• [Task brief]
Please copy out each line of the entries in which "mean" appears.

[Recorded data]
Simulation summary

Q: What does r2SCAN+rVV10 give for the (100) surface of Cu2MgSnTe4 (P-42m) (ending in half a plane of CuSn over 2 Te)?
A: The isotropic part of the surface stress tensor (positive for tension) is 0.8 N/m.

Q: What does r2SCAN with HSE06 band edges give for the point defect V_Ga in Ga4TiO8 (C2/m, no. 12) (4i site at (0.46, 0, 0.29))?
A: The number of unpaired spins in charge state -2 is 1 and the number of unpaired spins in charge state -3 is 0.00.

Q: What does DFT-HSE06 give for Fe_i diffusion in rutile SnO2 (+3 charge state, unpaired electrons: 5)?
A: The migration barrier height along [0 0 1] is 0.24 eV.

Task: estimate the DFT-r2SCAN result for the (01-12) surface of Ba2SrTeO6 (R-3) (ending in 2 O over SrTe and, on the other side, ending in O over 2 Ba).
Answer: mean specific surface energy 1.01 J/m², offset of occupied surface levels above the VB edge 0.63 eV, unoccupied surface-state position below the conduction band edge 1.59 eV and average of the principal surface stresses (mean of both faces, tension positive) 0.8 N/m

Task: estimate the DFT-r2SCAN result for the (11-20) surface of BaIr2In9 (P6/mmm) (ending in 2 In over BaIr2In3).
Answer: electron work function 3.76 eV

Task: estimate the r2SCAN+U result for the (10-1) Ca2CrNbO6 surface (P2_1/c, no. 14) (terminated by 2 O over O, from the bulk band edges).
Answer: ionization potential 5.45 eV

Task: estimate the DFT-r2SCAN result for the (001) Sr2NbN3 surface (C2/c, no. 15) (terminated by N over Sr).
Answer: surface energy per unit area 0.97 J/m²

Task: estimate the r2SCAN+rVV10 with HSE06 band edges result for the point defect V_Cu in CuGa2AsTe2 (I-4m2, no. 119).
Answer: ε(0/−) − Ev 0.03 eV and Ec − ε(0/−) 0.91 eV

Q: What does DFT-HSE06 give for a randomly mixed alloy of ZnxSn1−xO (x = 0.633) (P6_3mc, no. 186) (remark: The cell didn't keep the structure that is given, since its atoms moved up to 1.8 Å from their sites, the atoms of one kind of site moved 0.42 Å together and it was strained by 6%, so its values are those of a distorted form)?
A: The calculated band gap in the presence of spin-orbit coupling is 1.89 eV.

Q: What does r2SCAN+rVV10 with HSE06 band edges give for the point defect V_Te in CsNaTe (P4/nmm, no. 129) (remark: further charges may be stable)?
A: The ZPL energy for electron capture by the +2 charge state is 1.87 eV, the relaxation energy E_rel (electron capture, initial charge +2) is 0.48 eV, the average phonon energy ⟨ħω⟩ for electron trapping at a defect of charge +2 is 15 meV, the Huang–Rhys factor (lower bound) for electron capture in the +2 charge state is 31.8, the classical barrier height Eb for radiationless electron capture at defect charge +2 is 1.02 eV and the emission peak energy for radiative electron capture in charge state +2 is 1.39 eV.

Q: What does r2SCAN with HSE06 band edges give for the point defect Al_Sn in ordered Sn0.25Ge0.75O2 (Immm, no. 71) (remark: further charges may be stable)?
A: The ε(0/−) − Ev is 0.98 eV and the Ec − ε(0/−) is 2.30 eV.

Task: estimate the DFT-HSE06 result for the (10-11) Mg2ZnO3 surface (P-3m1, no. 164) (terminated by half a layer of Zn over O, from the bulk band edges).
Answer: ionization potential 5.97 eV

Task: estimate the DFT-r2SCAN result for the (221) Sr3ZnO4 surface (Cmmm, no. 65) (terminated by O over 2 Sr, from the bulk band edges).
Answer: conduction band minimum below the vacuum level 1.21 eV

Q: What does r2SCAN+rVV10 with HSE06 band edges give for the point defect Sb_i in orthorhombic Sb2S3 (growth conditions most conducive to defect formation)?
A: The defect formation energy with EF halfway between the VBM and CBM is 1.60 eV.

Q: What does r2SCAN with HSE06 band edges give for the point defect H_i in BaHf(BO3)2 (R-3c, no. 167)?
A: The ε(+/−) − Ev is 3.50 eV and the Ec − ε(+/−) is 3.10 eV.

Task: estimate the r2SCAN with HSE06 band edges result for the point defect Mg_Al in calcium ferrite-type MgAl2O4 (4c position, (x, y, z) = (0.06, 0.25, 0.38)) (remark: further charges may be stable).
Answer: ZPL energy for electron capture by the 0 charge state 5.60 eV, relaxation energy E_rel (electron capture, initial charge 0) 1.96 eV, average phonon energy ⟨ħω⟩ for electron trapping at a defect of charge 0 75 meV, Huang–Rhys factor (lower bound) for electron capture in the 0 charge state 26.1, classical barrier height Eb for radiationless electron capture at defect charge 0 1.69 eV and emission peak energy for radiative electron capture in charge state 0 3.64 eV

Task: estimate the DFT-r2SCAN result for the (010) BaSrLaBiO6 surface (P-1, no. 2) (terminated by O over O and Sr, from the bulk band edges).
Answer: conduction band minimum below the vacuum level 3.40 eV

Task: estimate the r2SCAN+rVV10 with HSE06 band edges result for the point defect Se_i in BiSb3Se6 (P2_1/m, no. 11) (growth conditions most conducive to defect formation) (remark: further charges may be stable).
Answer: defect formation energy with EF halfway between the VBM and CBM 0.80 eV

Q: What does DFT-r2SCAN give for the (100) Heusler MgNi2Sb surface (terminated by half a layer of MgSb over 2 Ni)?
A: The electron work function is 3.90 eV.

Task: estimate the r2SCAN with HSE06 band edges result for the point defect V_O in Bi2P4O13 (C2/c, no. 15) (8f position, fractional coordinates 0.11, 0.49, 0.39, synthesis conditions most favouring the defect).
Answer: formation energy in the +2 charge state with the Fermi level at the valence band maximum -4.92 eV, formation energy in the +1 charge state with the Fermi level at the valence band maximum -1.02 eV, formation energy in the 0 charge state with the Fermi level at the valence band maximum 1.08 eV, formation energy in the -1 charge state with the Fermi level at the valence band maximum 6.02 eV and formation energy in the -2 charge state with the Fermi level at the valence band maximum 12.09 eV

Q: What does DFT-HSE06 give for the (010) surface of BiScO4 (Cmmm) (ending in O over BiScO2, from the bulk band edges)?
A: The conduction band minimum below the vacuum level is 6.86 eV.

Q: What does r2SCAN with HSE06 band edges give for the point defect Sr_i in cubic perovskite SrSiO3 (remark: further charges may be stable)?
A: The number of unpaired spins in charge state +2 is 0.00 and the number of unpaired spins in charge state +1 is 1.

Task: estimate the DFT-r2SCAN result for a random alloy of Cr2.25Ta0.75B4 (Immm).
Answer: enthalpy of formation -0.45 eV/atom

Task: estimate the r2SCAN with HSE06 band edges result for the point defect V_Sm in RbSmO2 (R-3m, no. 166).
Answer: ZPL energy for electron capture by the -2 charge state 3.04 eV, relaxation energy E_rel (electron capture, initial charge -2) 1.02 eV, average phonon energy ⟨ħω⟩ for electron trapping at a defect of charge -2 35 meV, Huang–Rhys factor (lower bound) for electron capture in the -2 charge state 29.0, classical barrier height Eb for radiationless electron capture at defect charge -2 1.00 eV and emission peak energy for radiative electron capture in charge state -2 2.02 eV

Q: What does r2SCAN with HSE06 band edges give for the point defect As_Se in RuMo2Se4 (P-1, no. 2) (Wyckoff 2i, x = 0.12, y = 0.28, z = 0.88, growth conditions giving the defect its lowest formation energy)?
A: The formation energy in the 0 charge state with the Fermi level at the valence band maximum is 0.96 eV and the formation energy in the -1 charge state with the Fermi level at the valence band maximum is 1.12 eV.

Task: estimate the r2SCAN+rVV10 with HSE06 band edges result for the point defect Li_Cd in ordered Hg0.5Cd0.5Te0.5Se0.5 (R3m, no. 160) (growth conditions most conducive to defect formation).
Answer: formation energy in the 0 charge state with the Fermi level at the valence band maximum 0.35 eV and formation energy in the -1 charge state with the Fermi level at the valence band maximum 0.38 eV

Q: What does r2SCAN with HSE06 band edges give for the point defect Te_In in In6TeO12 (R-3, no. 148) (growth conditions most conducive to defect formation) (remark: further charges may be stable)?
A: The formation energy in the +3 charge state with the Fermi level at the valence band maximum is -5.61 eV, the formation energy in the +2 charge state with the Fermi level at the valence band maximum is -3.68 eV and the formation energy in the +1 charge state with the Fermi level at the valence band maximum is -1.91 eV.

Q: What does DFT-r2SCAN give for the (210) Zn2SiO4-III surface (terminated by O over Zn and O)?
A: The surface energy per unit area is 0.82 J/m².

Q: What does DFT-r2SCAN give for the (0001) Cu3VSeS3 surface (R3m, no. 160) (terminated by 3 Cu over SeS3, from the bulk band edges)?
A: The ionization potential is 5.89 eV.

Q: What does r2SCAN+U give for the (110) cubic RbNiF3 surface (Pm-3m, no. 221) (terminated by half a layer of F over RbNiF)?
A: The Ni magnetic moment (topmost sites, within atomic spheres) is 1.67 μ_B.

Q: What does DFT-HSE06 give for the point defect C_O in HfMo2O8 (P-31c, no. 163) (12i site at (0.05, 0.36, 0.8))?
A: The ε(4+/3+) − Ev is 2.22 eV, the Ec − ε(4+/3+) is 2.44 eV, the ε(0/2−) − Ev is 3.85 eV and the Ec − ε(0/2−) is 0.82 eV.

Task: estimate the DFT-r2SCAN result for the (10-1) Ta3S5 surface (P1, no. 1) (terminated by half a layer of Ta over 5 S).
Answer: mean specific surface energy 0.72 J/m² and average of the principal surface stresses (mean of both faces, tension positive) -0.6 N/m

• [Response below]
Answer: mean specific surface energy 1.01 J/m², offset of occupied surface levels above the VB edge 0.63 eV, unoccupied surface-state position below the conduction band edge 1.59 eV and average of the principal surface stresses (mean of both faces, tension positive) 0.8 N/m
Answer: mean specific surface energy 0.72 J/m² and average of the principal surface stresses (mean of both faces, tension positive) -0.6 N/m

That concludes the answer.